** THE TASK **
Your task is to copy every line of the entries that holds the word "refractive".

Collected data entries
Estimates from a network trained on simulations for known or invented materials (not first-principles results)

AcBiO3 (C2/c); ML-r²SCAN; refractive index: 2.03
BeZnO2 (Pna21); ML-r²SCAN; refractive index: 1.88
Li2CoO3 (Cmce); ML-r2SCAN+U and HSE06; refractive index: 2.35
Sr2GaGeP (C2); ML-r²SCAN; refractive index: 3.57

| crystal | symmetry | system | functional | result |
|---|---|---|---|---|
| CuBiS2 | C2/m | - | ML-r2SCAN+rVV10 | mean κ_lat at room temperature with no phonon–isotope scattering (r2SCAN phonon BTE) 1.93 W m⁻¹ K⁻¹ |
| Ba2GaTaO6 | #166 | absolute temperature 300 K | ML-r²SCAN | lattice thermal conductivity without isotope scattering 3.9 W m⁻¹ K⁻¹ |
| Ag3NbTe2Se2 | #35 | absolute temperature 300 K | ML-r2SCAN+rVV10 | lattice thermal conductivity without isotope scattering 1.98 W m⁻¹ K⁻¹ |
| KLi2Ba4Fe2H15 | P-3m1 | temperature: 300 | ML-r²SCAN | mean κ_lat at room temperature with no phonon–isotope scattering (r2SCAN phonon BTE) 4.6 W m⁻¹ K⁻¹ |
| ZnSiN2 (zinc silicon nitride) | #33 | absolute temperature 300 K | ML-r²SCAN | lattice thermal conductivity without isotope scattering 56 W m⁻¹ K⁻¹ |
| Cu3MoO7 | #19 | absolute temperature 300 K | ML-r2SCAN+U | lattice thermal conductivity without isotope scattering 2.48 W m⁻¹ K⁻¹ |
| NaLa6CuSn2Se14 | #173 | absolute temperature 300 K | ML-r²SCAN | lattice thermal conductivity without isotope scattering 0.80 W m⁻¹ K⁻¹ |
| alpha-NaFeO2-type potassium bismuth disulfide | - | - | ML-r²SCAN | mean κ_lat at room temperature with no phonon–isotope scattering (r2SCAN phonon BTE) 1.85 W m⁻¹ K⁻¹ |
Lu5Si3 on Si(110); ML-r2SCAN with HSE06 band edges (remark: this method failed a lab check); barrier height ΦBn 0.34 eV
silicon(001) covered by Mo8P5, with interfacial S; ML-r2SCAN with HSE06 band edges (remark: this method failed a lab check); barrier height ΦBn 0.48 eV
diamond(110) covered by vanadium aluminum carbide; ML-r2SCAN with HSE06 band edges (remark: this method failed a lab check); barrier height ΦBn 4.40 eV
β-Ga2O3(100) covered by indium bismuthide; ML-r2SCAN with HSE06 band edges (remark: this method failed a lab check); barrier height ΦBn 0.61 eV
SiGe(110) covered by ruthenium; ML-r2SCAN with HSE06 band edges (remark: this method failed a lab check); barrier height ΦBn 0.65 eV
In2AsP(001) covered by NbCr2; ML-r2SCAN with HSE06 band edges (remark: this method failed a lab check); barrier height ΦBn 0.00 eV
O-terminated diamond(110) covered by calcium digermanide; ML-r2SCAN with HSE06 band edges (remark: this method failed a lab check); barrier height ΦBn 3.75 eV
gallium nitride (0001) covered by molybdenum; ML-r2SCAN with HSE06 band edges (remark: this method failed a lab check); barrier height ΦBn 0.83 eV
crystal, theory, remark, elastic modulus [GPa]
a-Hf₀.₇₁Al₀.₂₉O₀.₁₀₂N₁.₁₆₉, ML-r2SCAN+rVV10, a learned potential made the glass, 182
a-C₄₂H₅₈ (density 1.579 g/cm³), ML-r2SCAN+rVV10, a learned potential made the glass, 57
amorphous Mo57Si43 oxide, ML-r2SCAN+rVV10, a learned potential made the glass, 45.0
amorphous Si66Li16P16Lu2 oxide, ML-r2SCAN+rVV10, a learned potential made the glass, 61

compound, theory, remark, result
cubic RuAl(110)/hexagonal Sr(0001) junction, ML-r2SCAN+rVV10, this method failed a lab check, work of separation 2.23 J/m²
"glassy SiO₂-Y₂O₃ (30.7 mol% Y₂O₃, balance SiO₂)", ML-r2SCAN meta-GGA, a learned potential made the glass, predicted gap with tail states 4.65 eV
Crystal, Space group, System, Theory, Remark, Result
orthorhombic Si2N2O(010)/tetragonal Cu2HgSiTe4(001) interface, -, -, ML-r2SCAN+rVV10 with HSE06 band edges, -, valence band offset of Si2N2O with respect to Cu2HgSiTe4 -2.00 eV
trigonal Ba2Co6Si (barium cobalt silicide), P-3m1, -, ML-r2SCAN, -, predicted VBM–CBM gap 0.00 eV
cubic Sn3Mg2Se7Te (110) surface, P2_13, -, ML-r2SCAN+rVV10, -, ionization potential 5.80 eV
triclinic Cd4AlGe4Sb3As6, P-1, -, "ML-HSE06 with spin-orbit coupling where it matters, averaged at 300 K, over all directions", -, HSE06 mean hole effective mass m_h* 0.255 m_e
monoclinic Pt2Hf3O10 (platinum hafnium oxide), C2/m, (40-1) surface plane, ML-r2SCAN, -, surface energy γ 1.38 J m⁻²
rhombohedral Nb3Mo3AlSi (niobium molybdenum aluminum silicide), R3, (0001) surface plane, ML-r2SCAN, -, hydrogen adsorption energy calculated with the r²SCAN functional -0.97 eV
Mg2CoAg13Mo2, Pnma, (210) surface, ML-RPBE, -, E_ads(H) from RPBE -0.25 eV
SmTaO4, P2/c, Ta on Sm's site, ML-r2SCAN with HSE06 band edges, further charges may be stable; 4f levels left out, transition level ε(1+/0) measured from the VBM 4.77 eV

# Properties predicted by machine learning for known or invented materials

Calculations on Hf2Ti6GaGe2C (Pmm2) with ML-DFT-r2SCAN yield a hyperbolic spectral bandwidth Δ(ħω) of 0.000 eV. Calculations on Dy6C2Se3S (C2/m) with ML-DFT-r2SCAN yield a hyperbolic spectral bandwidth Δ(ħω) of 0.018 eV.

** EXERCISE RESULT **
AcBiO3 (C2/c); ML-r²SCAN; refractive index: 2.03
BeZnO2 (Pna21); ML-r²SCAN; refractive index: 1.88
Li2CoO3 (Cmce); ML-r2SCAN+U and HSE06; refractive index: 2.35
Sr2GaGeP (C2); ML-r²SCAN; refractive index: 3.57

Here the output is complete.